Please repeat the lines below exactly. Begin with the line containing "C 12.36 -6.166 4.371" and go on through the line containing "C 18.472 -0.011 4.367".

------------------------------------------------------------------------

C 10.825 -4.624 2.187
C 13.892 -4.628 2.185
C 26.162 -4.639 2.199
C 16.956 -1.55 2.183
C 20.018 -1.554 2.179
C 23.077 -1.558 2.168
C 26.118 -1.556 2.168
C 1.657 -1.539 2.178
C 4.705 -1.539 2.178
C 7.766 -1.538 2.188
C 10.828 -1.541 2.188
C 13.892 -1.546 2.186
Si 1.681 -3.078 3.19
Si 26.097 -3.091 3.18
Si 1.911 -0.027 3.202
Si 25.836 -0.029 3.155
Si 4.69 -6.158 3.286
Si 7.765 -6.16 3.279
Si 10.829 -6.164 3.278
Si 13.892 -6.169 3.275
Si 16.954 -6.173 3.273
Si 20.018 -6.176 3.271
Si 23.094 -6.173 3.272
Si 26.196 -6.16 3.299
Si 1.593 -6.148 3.302
Si 4.69 -3.08 3.271
Si 7.76 -3.08 3.276
Si 10.827 -3.083 3.277
Si 13.892 -3.087 3.275
Si 16.957 -3.092 3.272
Si 20.024 -3.096 3.268
Si 23.093 -3.098 3.262
Si 10.838 -0.001 3.278
Si 13.892 -0.005 3.276
Si 16.945 -0.009 3.273
Si 19.987 -0.014 3.27
Si 22.99 -0.017 3.264
C 0.006 -6.181 4.24
O 0.011 -3.044 4.237
C 3.113 -9.245 4.38
C 6.217 -9.243 4.374
C 9.291 -9.245 4.373
C 3.147 -6.151 4.385
C 6.225 -6.158 4.371
C 9.293 -6.162 4.372
C 12.36 -6.166 4.371
C 15.425 -6.171 4.368
C 18.491 -6.175 4.365
C 21.559 -6.175 4.361
C 24.634 -6.162 4.371
C 3.107 -3.076 4.387
C 6.211 -3.078 4.375
C 9.288 -3.081 4.373
C 12.358 -3.085 4.371
C 15.427 -3.089 4.368
C 18.497 -3.094 4.366
C 21.573 -3.097 4.366
C 24.676 -3.093 4.378
C 3.314 -0.001 4.38
C 12.364 -0.002 4.372
C 15.42 -0.007 4.369
C 18.472 -0.011 4.367
C 21.501 -0.015 4.368
C 24.465 -0.018 4.37
Si 21.541 -7.715 5.448
Si 24.605 -7.698 5.432
Al 0.007 -7.689 5.452
Si 3.171 -7.686 5.455
Si 6.241 -7.697 5.458
Si 9.3 -7.703 5.461
Si 12.361 -7.707 5.46
Si 15.422 -7.712 5.458
Si 18.483 -7.716 5.454
Al 0.007 -4.701 5.456
Si 3.148 -4.628 5.477
Si 6.229 -4.622 5.464
Si 9.295 -4.623 5.462
Si 12.36 -4.626 5.46
Si 15.424 -4.631 5.457
Si 18.489 -4.636 5.456
Si 21.556 -4.641 5.455
Si 24.635 -4.644 5.469
Al 0.029 -1.617 5.504
Si 18.482 -1.553 5.456
Si 21.54 -1.555 5.457
Si 3.191 -1.528 5.469
Si 6.246 -1.537 5.466
Si 9.302 -1.54 5.462
Si 12.362 -1.544 5.46
Si 15.422 -1.548 5.458
Si 24.6 -1.543 5.455
C 4.706 -7.704 6.55
C 20.018 -7.719 6.547
C 23.077 -7.723 6.538
C 26.121 -7.725 6.541
C 20.028 -4.637 6.548
C 23.097 -4.639 6.548
C 26.147 -1.539 6.537
C 1.652 -7.726 6.574
C 7.766 -7.703 6.556
C 10.828 -7.706 6.556
C 13.892 -7.711 6.554
C 16.956 -7.715 6.551
C 1.625 -4.617 6.574
C 4.688 -4.62 6.556
C 7.757 -4.621 6.556
C 10.825 -4.624 6.555
C 13.892 -4.628 6.553
C 16.96 -4.633 6.55
C 26.162 -4.626 6.566
C 16.956 -1.551 6.552
C 20.019 -1.557 6.551
C 23.083 -1.562 6.551
C 1.66 -1.539 6.572
C 4.707 -1.543 6.564
C 7.767 -1.541 6.56
C 10.829 -1.542 6.557
C 13.892 -1.546 6.554
Si 4.787 -9.245 7.642
Si 7.795 -9.245 7.646
Si 1.671 -6.169 7.57
Si 4.688 -6.163 7.642
Si 7.76 -6.162 7.645
Si 10.827 -6.165 7.645
Si 13.892 -6.169 7.642
Si 16.957 -6.174 7.64
Si 20.025 -6.179 7.636
Si 23.096 -6.182 7.632
Si 26.108 -6.18 7.556
Si 4.695 -3.086 7.649
Si 7.766 -3.082 7.646
Si 10.83 -3.083 7.645
Si 13.892 -3.088 7.643
Si 16.954 -3.093 7.64
Si 20.018 -3.098 7.638
Si 23.091 -3.103 7.638
Si 26.203 -3.089 7.636
Si 10.829 0 7.645
Si 13.892 -0.005 7.643
Si 16.955 -0.009 7.64
Si 20.02 -0.014 7.637
Si 23.088 -0.016 7.629
Si 1.59 -3.085 7.652
O 0.018 -6.17 8.615
C 0.004 -3.059 8.591
O 0.006 -0.003 8.605
C 6.28 -9.244 8.744
C 9.311 -9.245 8.741
C 27.138 -9.065 8.68
C 6.21 -6.163 8.743
C 9.288 -6.163 8.741
C 12.358 -6.167 8.739
C 15.427 -6.172 8.736
C 18.497 -6.176 8.734
C 21.574 -6.181 8.734
C 24.683 -6.185 8.748
C 3.147 -3.092 8.735
C 6.226 -3.084 8.739
C 9.294 -3.082 8.74
C 12.36 -3.085 8.738
C 15.425 -3.09 8.736
C 18.491 -3.095 8.733
C 21.559 -3.101 8.729
C 24.642 -3.106 8.718
C 15.425 -0.007 8.737
C 18.493 -0.012 8.734
C 21.567 -0.014 8.732
C 24.671 -0.018 8.734
C 0.63 -9.207 8.796
C 3.104 -6.167 8.756
Si 3.175 -7.715 9.841
Si 6.243 -7.704 9.835
Si 9.301 -7.705 9.831
Si 12.361 -7.708 9.829
Si 15.422 -7.713 9.826
Si 18.483 -7.718 9.824
Si 21.542 -7.722 9.826
Si 24.615 -7.732 9.834
Si 3.147 -4.614 9.841
Si 6.228 -4.62 9.832
Si 9.295 -4.622 9.83
Si 12.36 -4.626 9.828
Si 15.424 -4.63 9.825
Si 18.489 -4.635 9.823
Si 21.556 -4.637 9.822
Si 24.642 -4.629 9.828
Al 0.008 -4.542 9.815
Al 0.005 -7.6 9.91
C 4.7 -7.697 10.929
C 7.765 -7.701 10.928
C 10.828 -7.705 10.925
C 13.892 -7.71 10.922
C 16.956 -7.714 10.92
C 20.02 -7.717 10.919
C 23.085 -7.715 10.92
C 16.96 -4.633 10.918
C 20.028 -4.637 10.915
C 23.101 -4.637 10.909
C 1.655 -7.673 10.966
C 26.133 -7.689 10.966
Si 1.671 -9.233 11.932
Si 26.12 -9.245 11.925
Si 4.696 -9.243 12.008
Si 7.765 -9.245 12.013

------------------------------------------------------------------------

* [Reply]
C 12.36 -6.166 4.371
C 15.425 -6.171 4.368
C 18.491 -6.175 4.365
C 21.559 -6.175 4.361
C 24.634 -6.162 4.371
C 3.107 -3.076 4.387
C 6.211 -3.078 4.375
C 9.288 -3.081 4.373
C 12.358 -3.085 4.371
C 15.427 -3.089 4.368
C 18.497 -3.094 4.366
C 21.573 -3.097 4.366
C 24.676 -3.093 4.378
C 3.314 -0.001 4.38
C 12.364 -0.002 4.372
C 15.42 -0.007 4.369
C 18.472 -0.011 4.367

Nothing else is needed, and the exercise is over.